**PROBLEM REQUIREMENTS:**
Scan the material below and copy every line holding the word "spin".

**MATERIAL PROVIDED:**

Relaxed crystal structures

NaMnO4 (P21/c), relaxed in r2SCAN+rVV10:
{"group": "P2_1/c", "cell": {"a": 5.594, "b": 8.191, "c": 8.863, "beta": 127.63}, "sites": [["Na", "4e", 0.0864, 0.0319, 0.337], ["Mn", "4e", 0.4117, 0.6865, 0.6643], ["O", "4e", 0.2119, 0.6509, 0.0913], ["O", "4e", 0.2501, 0.5538, 0.4998], ["O", "4e", 0.263, 0.2246, 0.7791], ["O", "4e", 0.4473, 0.6191, 0.8465]]}

NaReO4 (P21/c), relaxed in r2SCAN+rVV10:
{"group": "P2_1/c", "cell": {"a": 5.783, "b": 8.678, "c": 8.858, "beta": 125.96}, "sites": [["Na", "4e", 0.112, 0.0404, 0.3547], ["Re", "4e", 0.3973, 0.6906, 0.6519], ["O", "4e", 0.2034, 0.6397, 0.0901], ["O", "4e", 0.225, 0.5621, 0.4693], ["O", "4e", 0.2656, 0.2276, 0.7885], ["O", "4e", 0.4264, 0.6139, 0.8433]]}

KReO4 (P21/c), relaxed in r2SCAN+rVV10:
{"group": "P2_1/c", "cell": {"a": 6.381, "b": 8.672, "c": 9.391, "beta": 127.08}, "sites": [["K", "4e", 0.0643, 0.0369, 0.3116], ["Re", "4e", 0.4479, 0.7071, 0.7064], ["O", "4e", 0.2884, 0.6176, 0.124], ["O", "4e", 0.2746, 0.5662, 0.5465], ["O", "4e", 0.2329, 0.2186, 0.7258], ["O", "4e", 0.4501, 0.6635, 0.8875]]}

RbMnO4 (P21/c), relaxed in r2SCAN+rVV10:
{"group": "P2_1/c", "cell": {"a": 5.886, "b": 9.235, "c": 9.587, "beta": 128.72}, "sites": [["Rb", "4e", 0.0668, 0.0398, 0.2887], ["Mn", "4e", 0.4501, 0.7284, 0.7244], ["O", "4e", 0.3441, 0.6147, 0.1349], ["O", "4e", 0.2359, 0.6078, 0.583], ["O", "4e", 0.2273, 0.2006, 0.7067], ["O", "4e", 0.4434, 0.7208, 0.8886]]}

LiTcO4 (P21/c), relaxed in r2SCAN+rVV10:
{"group": "P2_1/c", "cell": {"a": 5.208, "b": 8.459, "c": 8.157, "beta": 116.85}, "sites": [["Li", "4e", 0.0976, 0.0374, 0.348], ["Tc", "4e", 0.3493, 0.6978, 0.5839], ["O", "4e", 0.1252, 0.6408, 0.0295], ["O", "4e", 0.2271, 0.5737, 0.3983], ["O", "4e", 0.3091, 0.2611, 0.8576], ["O", "4e", 0.3453, 0.6007, 0.7672]]}

KMnO4 (P21/c), relaxed in r2SCAN+rVV10:
{"group": "P2_1/c", "cell": {"a": 5.572, "b": 9.239, "c": 9.275, "beta": 127.25}, "sites": [["K", "4e", 0.0803, 0.0346, 0.2937], ["Mn", "4e", 0.4501, 0.7231, 0.713], ["O", "4e", 0.3315, 0.6165, 0.137], ["O", "4e", 0.2236, 0.6071, 0.5652], ["O", "4e", 0.2231, 0.2025, 0.7364], ["O", "4e", 0.4658, 0.6994, 0.8892]]}

NaTcO4 (P21/c), relaxed in r2SCAN+rVV10:
{"group": "P2_1/c", "cell": {"a": 5.771, "b": 8.564, "c": 8.883, "beta": 126.38}, "sites": [["Na", "4e", 0.1048, 0.0384, 0.3495], ["Tc", "4e", 0.4036, 0.6905, 0.6578], ["O", "4e", 0.2098, 0.6387, 0.0933], ["O", "4e", 0.2309, 0.5601, 0.4781], ["O", "4e", 0.2596, 0.2258, 0.7822], ["O", "4e", 0.4315, 0.6166, 0.8481]]}

KTcO4 (P21/c), relaxed in r2SCAN+rVV10:
{"group": "P2_1/c", "cell": {"a": 6.287, "b": 8.752, "c": 9.395, "beta": 127.15}, "sites": [["K", "4e", 0.0665, 0.0377, 0.311], ["Tc", "4e", 0.4473, 0.7075, 0.7062], ["O", "4e", 0.2907, 0.6193, 0.1236], ["O", "4e", 0.2703, 0.5691, 0.5484], ["O", "4e", 0.2318, 0.2156, 0.7275], ["O", "4e", 0.4503, 0.6667, 0.8864]]}

LiMnO4 (P21/c), relaxed in r2SCAN+rVV10:
{"group": "P2_1/c", "cell": {"a": 5.265, "b": 8.094, "c": 7.971, "beta": 124.84}, "sites": [["Li", "4e", 0.1487, 0.0522, 0.3771], ["Mn", "4e", 0.3602, 0.6861, 0.6278], ["O", "4e", 0.152, 0.6509, 0.0711], ["O", "4e", 0.1959, 0.5648, 0.4375], ["O", "4e", 0.3099, 0.2367, 0.818], ["O", "4e", 0.4034, 0.5958, 0.8219]]}

LiMnO4 (P21/c), no spin, relaxed in r2SCAN+rVV10:
{"group": "P2_1/c", "cell": {"a": 5.267, "b": 8.088, "c": 7.975, "beta": 124.83}, "sites": [["Li", "4e", 0.1484, 0.0521, 0.377], ["Mn", "4e", 0.36, 0.6861, 0.6277], ["O", "4e", 0.152, 0.6508, 0.0711], ["O", "4e", 0.1961, 0.5647, 0.4375], ["O", "4e", 0.3101, 0.2368, 0.8179], ["O", "4e", 0.403, 0.5959, 0.8216]]}

KMnO4 (P21/c), no spin, relaxed in r2SCAN+rVV10:
{"group": "P2_1/c", "cell": {"a": 6.644, "b": 7.509, "c": 9.472, "beta": 131.22}, "sites": [["K", "4e", 0.0791, 0.1316, 0.3505], ["Mn", "4e", 0.3842, 0.6282, 0.6532], ["O", "4e", 0.229, 0.6953, 0.0367], ["O", "4e", 0.258, 0.4631, 0.5129], ["O", "4e", 0.3065, 0.1464, 0.7428], ["O", "4e", 0.3546, 0.6018, 0.8062]]}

**WRITTEN ANSWER:**
LiMnO4 (P21/c), no spin, relaxed in r2SCAN+rVV10:
KMnO4 (P21/c), no spin, relaxed in r2SCAN+rVV10:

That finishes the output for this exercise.